## The problem
The answer is to be an exact copy of the lines below running from the line with "ordered Hf0.25Ti0.75O2 in" down to the line with "indium copper scandium", both ends included, and nothing more.
Input data Start Marker
Simulation summary

C2 Si1 Zr1 in P3m1, trigonal, 12% unlike-species pairs, P3m1 ordering by HSE06@PBE -> calculated bandgap 1.3 eV
pilsenite (Bi4Te3) in R-3m, rhombohedral, -1.5% biaxial strain parallel to (0001) by LDA -> calculated bandgap 0.0 eV
ordered AlSe0.5S0.5, 2D slab, keeping the Ga2SeS lattice by PBE -> calculated bandgap 2.0 eV
SnGe in R-3m, -4.5% biaxial strain in the (11-20) plane, other dimensions held by PBEsol -> calculated bandgap 0.0 eV
BeY3PS4 in P-43m by PBE -> calculated bandgap 1.7 eV
Bi2 O2 Se1 in I4/mmm, tetragonal by HSE06@PBE -> calculated bandgap 1.2 eV
8H-ZnS, under uniaxial strain of +2% in the [0001] direction by PBE -> calculated bandgap 1.9 eV [observed: unstrained ZnS (8H, P63mc): band gap 3.83 eV]
ordered Hf0.75Zr0.25O2 in P-42m, tetragonal, under uniaxial strain of -1% in the [001] direction by GLLB-SC -> calculated bandgap 7.5 eV
Hg1 S2 Se1 Zn2 in Cm, monoclinic by HSE06@PBE -> calculated bandgap 1.9 eV
Si7C3Ge4 in R3m, -3% biaxial strain in the (0001) plane, other dimensions held by PBE -> calculated bandgap 0.0 eV
potassium zinc chloride (K3ZnCl5) in I4/mcm, tetragonal by PBE -> calculated bandgap 4.3 eV
ordered PbZr0.5Ti0.5O3 in R3m, rhombohedral by r²SCAN -> calculated bandgap 3.0 eV
ordered Hf0.25Ti0.75O2 in C2/m, monoclinic, +2% biaxial strain parallel to (100) by PBE -> calculated bandgap 1.9 eV
hexagonal Rb3Sb in P6_3/mmc, hexagonal, -1.2% biaxial strain parallel to (0001) by PBEsol (remark: doubtful: the gap is so narrow that the bands may be crossed or inverted) -> calculated bandgap 0.1 eV [observed: Rb3Sb (cubic, Li3Bi type, Fm-3m): band gap 1.0 eV (p-type)]
indium copper scandium oxide (InCuSc2O4) in P-6m2, hexagonal by HSEsol -> calculated bandgap 0.0 eV
ordered In0.5Ga0.5AlS3 in R3, rhombohedral by HSE06@PBE -> calculated bandgap 2.5 eV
Input data End Marker
## Written answer
ordered Hf0.25Ti0.75O2 in C2/m, monoclinic, +2% biaxial strain parallel to (100) by PBE -> calculated bandgap 1.9 eV
hexagonal Rb3Sb in P6_3/mmc, hexagonal, -1.2% biaxial strain parallel to (0001) by PBEsol (remark: doubtful: the gap is so narrow that the bands may be crossed or inverted) -> calculated bandgap 0.1 eV [observed: Rb3Sb (cubic, Li3Bi type, Fm-3m): band gap 1.0 eV (p-type)]
indium copper scandium oxide (InCuSc2O4) in P-6m2, hexagonal by HSEsol -> calculated bandgap 0.0 eV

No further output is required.